WORK INSTRUCTION:
Among the entries, find the lines with the string "adjacent" and report them.

Top of DATA TO EXAMINE

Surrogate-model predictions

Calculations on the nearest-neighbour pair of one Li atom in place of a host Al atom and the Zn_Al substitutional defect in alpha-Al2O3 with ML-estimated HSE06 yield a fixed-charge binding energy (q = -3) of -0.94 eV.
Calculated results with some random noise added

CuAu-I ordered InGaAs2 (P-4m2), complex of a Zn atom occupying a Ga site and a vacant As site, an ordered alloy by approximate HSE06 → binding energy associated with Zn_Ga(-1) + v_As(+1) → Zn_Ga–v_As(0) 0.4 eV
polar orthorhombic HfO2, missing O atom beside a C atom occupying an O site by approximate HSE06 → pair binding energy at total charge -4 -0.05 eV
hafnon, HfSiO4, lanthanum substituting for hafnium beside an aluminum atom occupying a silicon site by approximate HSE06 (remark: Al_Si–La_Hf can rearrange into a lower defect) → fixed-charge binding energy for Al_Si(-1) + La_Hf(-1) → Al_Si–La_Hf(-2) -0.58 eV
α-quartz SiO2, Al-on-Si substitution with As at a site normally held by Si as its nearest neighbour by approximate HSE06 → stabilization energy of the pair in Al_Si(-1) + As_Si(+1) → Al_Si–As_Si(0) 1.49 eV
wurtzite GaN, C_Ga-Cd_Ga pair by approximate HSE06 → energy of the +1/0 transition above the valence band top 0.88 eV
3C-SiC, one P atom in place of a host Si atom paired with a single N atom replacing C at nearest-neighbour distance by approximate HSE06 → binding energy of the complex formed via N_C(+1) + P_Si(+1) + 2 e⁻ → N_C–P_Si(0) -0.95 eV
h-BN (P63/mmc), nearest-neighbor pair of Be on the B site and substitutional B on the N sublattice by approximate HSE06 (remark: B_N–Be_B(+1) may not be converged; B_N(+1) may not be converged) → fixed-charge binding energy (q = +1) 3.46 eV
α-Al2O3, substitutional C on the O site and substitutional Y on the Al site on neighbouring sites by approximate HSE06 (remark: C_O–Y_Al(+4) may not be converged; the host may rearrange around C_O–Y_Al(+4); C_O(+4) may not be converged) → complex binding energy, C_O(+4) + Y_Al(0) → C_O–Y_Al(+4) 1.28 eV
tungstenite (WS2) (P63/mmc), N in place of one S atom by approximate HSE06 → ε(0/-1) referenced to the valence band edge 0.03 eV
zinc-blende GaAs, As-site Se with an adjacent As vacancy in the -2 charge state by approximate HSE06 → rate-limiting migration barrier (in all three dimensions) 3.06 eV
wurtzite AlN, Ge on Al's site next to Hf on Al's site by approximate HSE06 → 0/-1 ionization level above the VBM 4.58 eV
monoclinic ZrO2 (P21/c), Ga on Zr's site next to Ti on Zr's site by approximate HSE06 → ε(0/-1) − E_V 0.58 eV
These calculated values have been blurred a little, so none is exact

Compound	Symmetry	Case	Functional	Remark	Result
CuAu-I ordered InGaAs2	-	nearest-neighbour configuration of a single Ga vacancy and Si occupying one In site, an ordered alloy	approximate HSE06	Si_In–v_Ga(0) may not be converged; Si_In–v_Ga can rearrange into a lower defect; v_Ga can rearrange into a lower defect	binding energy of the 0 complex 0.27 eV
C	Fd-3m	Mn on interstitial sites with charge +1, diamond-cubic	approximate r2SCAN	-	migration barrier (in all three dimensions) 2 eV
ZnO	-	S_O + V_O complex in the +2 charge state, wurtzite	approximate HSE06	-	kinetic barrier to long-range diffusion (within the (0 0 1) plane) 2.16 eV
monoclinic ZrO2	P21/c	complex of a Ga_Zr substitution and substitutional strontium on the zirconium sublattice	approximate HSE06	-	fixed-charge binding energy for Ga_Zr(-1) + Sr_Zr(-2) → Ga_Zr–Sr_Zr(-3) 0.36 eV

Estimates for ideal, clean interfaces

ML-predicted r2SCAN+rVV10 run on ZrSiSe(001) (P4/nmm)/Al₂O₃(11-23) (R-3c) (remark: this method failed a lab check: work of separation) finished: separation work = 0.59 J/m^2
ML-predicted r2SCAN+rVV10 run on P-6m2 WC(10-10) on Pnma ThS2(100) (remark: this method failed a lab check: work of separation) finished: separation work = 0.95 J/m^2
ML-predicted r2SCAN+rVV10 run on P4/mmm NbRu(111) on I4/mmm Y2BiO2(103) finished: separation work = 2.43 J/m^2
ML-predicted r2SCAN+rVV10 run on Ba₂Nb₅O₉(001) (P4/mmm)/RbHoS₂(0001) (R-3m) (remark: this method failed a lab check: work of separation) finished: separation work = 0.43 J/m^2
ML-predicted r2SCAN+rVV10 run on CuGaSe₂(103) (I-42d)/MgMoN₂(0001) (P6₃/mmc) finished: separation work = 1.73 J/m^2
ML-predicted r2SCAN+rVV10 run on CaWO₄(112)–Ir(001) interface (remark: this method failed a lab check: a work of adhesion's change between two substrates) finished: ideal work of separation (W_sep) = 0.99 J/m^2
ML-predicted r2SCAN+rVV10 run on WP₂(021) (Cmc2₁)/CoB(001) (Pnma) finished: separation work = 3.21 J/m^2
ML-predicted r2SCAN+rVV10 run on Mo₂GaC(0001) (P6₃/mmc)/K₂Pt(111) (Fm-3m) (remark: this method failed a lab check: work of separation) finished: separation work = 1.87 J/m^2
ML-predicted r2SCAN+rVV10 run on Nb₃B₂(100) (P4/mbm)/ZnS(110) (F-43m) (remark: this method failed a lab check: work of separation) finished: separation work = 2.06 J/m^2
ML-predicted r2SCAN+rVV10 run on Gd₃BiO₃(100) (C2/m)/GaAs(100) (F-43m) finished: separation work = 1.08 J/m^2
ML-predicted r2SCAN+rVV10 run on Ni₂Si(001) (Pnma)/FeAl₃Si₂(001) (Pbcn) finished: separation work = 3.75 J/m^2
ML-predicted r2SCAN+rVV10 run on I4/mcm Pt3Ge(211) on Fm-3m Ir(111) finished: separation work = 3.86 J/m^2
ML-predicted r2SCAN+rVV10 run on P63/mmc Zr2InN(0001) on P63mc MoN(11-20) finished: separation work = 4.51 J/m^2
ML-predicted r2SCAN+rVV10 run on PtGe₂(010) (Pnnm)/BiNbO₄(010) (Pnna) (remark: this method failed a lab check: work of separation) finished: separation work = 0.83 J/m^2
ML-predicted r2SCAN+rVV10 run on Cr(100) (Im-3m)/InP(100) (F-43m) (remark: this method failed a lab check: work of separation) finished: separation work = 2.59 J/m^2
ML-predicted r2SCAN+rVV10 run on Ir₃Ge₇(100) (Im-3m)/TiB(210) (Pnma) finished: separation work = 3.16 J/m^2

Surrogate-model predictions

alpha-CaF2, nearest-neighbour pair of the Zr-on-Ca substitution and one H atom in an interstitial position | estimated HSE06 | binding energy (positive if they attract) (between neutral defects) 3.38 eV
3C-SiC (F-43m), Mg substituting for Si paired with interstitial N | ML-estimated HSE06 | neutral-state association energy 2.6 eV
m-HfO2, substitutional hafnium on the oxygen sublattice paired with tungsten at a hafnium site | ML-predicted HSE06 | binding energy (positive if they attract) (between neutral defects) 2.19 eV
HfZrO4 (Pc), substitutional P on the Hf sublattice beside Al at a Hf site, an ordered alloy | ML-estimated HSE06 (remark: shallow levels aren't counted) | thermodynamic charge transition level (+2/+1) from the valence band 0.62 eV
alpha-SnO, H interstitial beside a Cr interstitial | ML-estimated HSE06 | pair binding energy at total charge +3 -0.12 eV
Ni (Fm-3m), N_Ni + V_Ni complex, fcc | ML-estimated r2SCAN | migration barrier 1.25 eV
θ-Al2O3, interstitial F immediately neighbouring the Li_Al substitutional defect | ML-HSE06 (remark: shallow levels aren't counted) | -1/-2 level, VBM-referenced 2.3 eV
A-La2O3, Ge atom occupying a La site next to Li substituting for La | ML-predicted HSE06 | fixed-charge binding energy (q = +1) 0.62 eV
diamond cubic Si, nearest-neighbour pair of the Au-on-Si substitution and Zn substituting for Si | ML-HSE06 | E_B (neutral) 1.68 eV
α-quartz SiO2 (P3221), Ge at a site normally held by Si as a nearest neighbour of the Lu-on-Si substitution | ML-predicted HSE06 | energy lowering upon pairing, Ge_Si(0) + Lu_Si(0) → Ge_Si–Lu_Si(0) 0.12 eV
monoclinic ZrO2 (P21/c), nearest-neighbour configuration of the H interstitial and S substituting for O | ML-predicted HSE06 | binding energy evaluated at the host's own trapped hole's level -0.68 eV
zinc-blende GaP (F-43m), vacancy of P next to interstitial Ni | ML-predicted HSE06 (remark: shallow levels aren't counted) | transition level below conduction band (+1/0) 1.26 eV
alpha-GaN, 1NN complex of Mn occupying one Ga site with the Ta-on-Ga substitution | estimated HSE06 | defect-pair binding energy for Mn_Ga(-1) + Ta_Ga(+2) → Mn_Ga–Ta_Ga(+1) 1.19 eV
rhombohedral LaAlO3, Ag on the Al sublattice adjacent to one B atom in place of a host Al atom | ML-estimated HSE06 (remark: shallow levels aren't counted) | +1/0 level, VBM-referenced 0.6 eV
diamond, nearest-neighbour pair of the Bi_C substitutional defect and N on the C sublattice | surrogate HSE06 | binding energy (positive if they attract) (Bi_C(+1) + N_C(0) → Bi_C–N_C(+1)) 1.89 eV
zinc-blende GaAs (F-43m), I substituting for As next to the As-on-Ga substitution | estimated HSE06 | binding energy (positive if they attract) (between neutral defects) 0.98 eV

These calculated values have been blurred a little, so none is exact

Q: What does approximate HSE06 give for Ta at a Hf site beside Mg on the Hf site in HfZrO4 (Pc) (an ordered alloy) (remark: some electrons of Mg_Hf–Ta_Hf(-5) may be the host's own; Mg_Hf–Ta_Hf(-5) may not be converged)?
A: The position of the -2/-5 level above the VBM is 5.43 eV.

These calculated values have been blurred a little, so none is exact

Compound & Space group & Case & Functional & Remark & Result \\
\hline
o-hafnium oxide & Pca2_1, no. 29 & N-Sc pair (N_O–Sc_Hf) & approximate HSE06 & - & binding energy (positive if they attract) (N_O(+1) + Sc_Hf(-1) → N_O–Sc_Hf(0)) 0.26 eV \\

Bottom of DATA TO EXAMINE

SOLUTION FOR THIS TASK:
zinc-blende GaAs, As-site Se with an adjacent As vacancy in the -2 charge state by approximate HSE06 → rate-limiting migration barrier (in all three dimensions) 3.06 eV
rhombohedral LaAlO3, Ag on the Al sublattice adjacent to one B atom in place of a host Al atom | ML-estimated HSE06 (remark: shallow levels aren't counted) | +1/0 level, VBM-referenced 0.6 eV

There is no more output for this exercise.